- Task description:
Reproduce exactly the opening lines of the listing, stopping after the line that contains "ordered PbZr0.5Ti0.5O3 (P4mm), (1" and including it.

==============================

Simulation summary

Gd2HfO5 (Cmcm), (1 1 0) slab, outermost layer 3 O, subsurface Hf, from the bulk band edges / HSE06 / IP 6.63 eV
Ba2SrWO6 (C2/m), (1 1 -1) slab, outermost layer O, subsurface SrWO2, from the bulk band edges / HSE06 / IP 6.20 eV
Sr3NF3 (Pm-3m), (2 1 0) slab, outermost layer F (out of SrF2), subsurface SrF (out of Sr2NF) and SrF2, from the bulk band edges / HSE06 / IP 3.52 eV
AgHfO(PO4) (C2/c), (1 1 -1) slab, outermost layer O, subsurface Hf, from the bulk band edges / r2SCAN / IP 6.73 eV
NaAu(CN3S2)2·3H2O (P-1), (0 0 1) slab, outermost layer H, subsurface O, from the bulk band edges / r2SCAN+rVV10 / IP 4.88 eV
rhombohedral CsGeCl3 (R3m), (10-10) surface, ending in 2 Cl over CsGe, from the bulk band edges / r2SCAN+rVV10 / IP 4.99 eV
2H-GaAs, (11-20) slab, outermost layer GaAs, subsurface GaAs, from the bulk band edges / HSE06 / IP 5.14 eV; vs experiment: GaAs (F-43m): ionisation energy 5.56 eV
ordered PbZr0.5Ti0.5O3 (P4mm), (1 1 0) slab, outermost layer half a layer of Pb2O2, subsurface ZrTiO4, from the bulk band edges / r2SCAN / IP 5.81 eV
RbBa2(N3)5 (P2/c), (10-2) surface, ending in N over N and Ba, from the bulk band edges / HSE06 / IP 6.33 eV
Bi4MnS7 (C2/m), (3 1 -1) slab, outermost layer S, subsurface Bi, from the bulk band edges / HSE06 / IP 5.34 eV
BaY2PtO5 (P4/mbm), (0 0 1) slab, outermost layer half a layer of O, subsurface BaPt, from the bulk band edges / HSE06 / IP 5.29 eV
MgP2 (P43212), (0 0 1) slab, outermost layer Mg, subsurface P, from the bulk band edges / HSE06 / IP 5.05 eV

==============================

- Task solution:
Simulation summary

Gd2HfO5 (Cmcm), (1 1 0) slab, outermost layer 3 O, subsurface Hf, from the bulk band edges / HSE06 / IP 6.63 eV
Ba2SrWO6 (C2/m), (1 1 -1) slab, outermost layer O, subsurface SrWO2, from the bulk band edges / HSE06 / IP 6.20 eV
Sr3NF3 (Pm-3m), (2 1 0) slab, outermost layer F (out of SrF2), subsurface SrF (out of Sr2NF) and SrF2, from the bulk band edges / HSE06 / IP 3.52 eV
AgHfO(PO4) (C2/c), (1 1 -1) slab, outermost layer O, subsurface Hf, from the bulk band edges / r2SCAN / IP 6.73 eV
NaAu(CN3S2)2·3H2O (P-1), (0 0 1) slab, outermost layer H, subsurface O, from the bulk band edges / r2SCAN+rVV10 / IP 4.88 eV
rhombohedral CsGeCl3 (R3m), (10-10) surface, ending in 2 Cl over CsGe, from the bulk band edges / r2SCAN+rVV10 / IP 4.99 eV
2H-GaAs, (11-20) slab, outermost layer GaAs, subsurface GaAs, from the bulk band edges / HSE06 / IP 5.14 eV; vs experiment: GaAs (F-43m): ionisation energy 5.56 eV
ordered PbZr0.5Ti0.5O3 (P4mm), (1 1 0) slab, outermost layer half a layer of Pb2O2, subsurface ZrTiO4, from the bulk band edges / r2SCAN / IP 5.81 eV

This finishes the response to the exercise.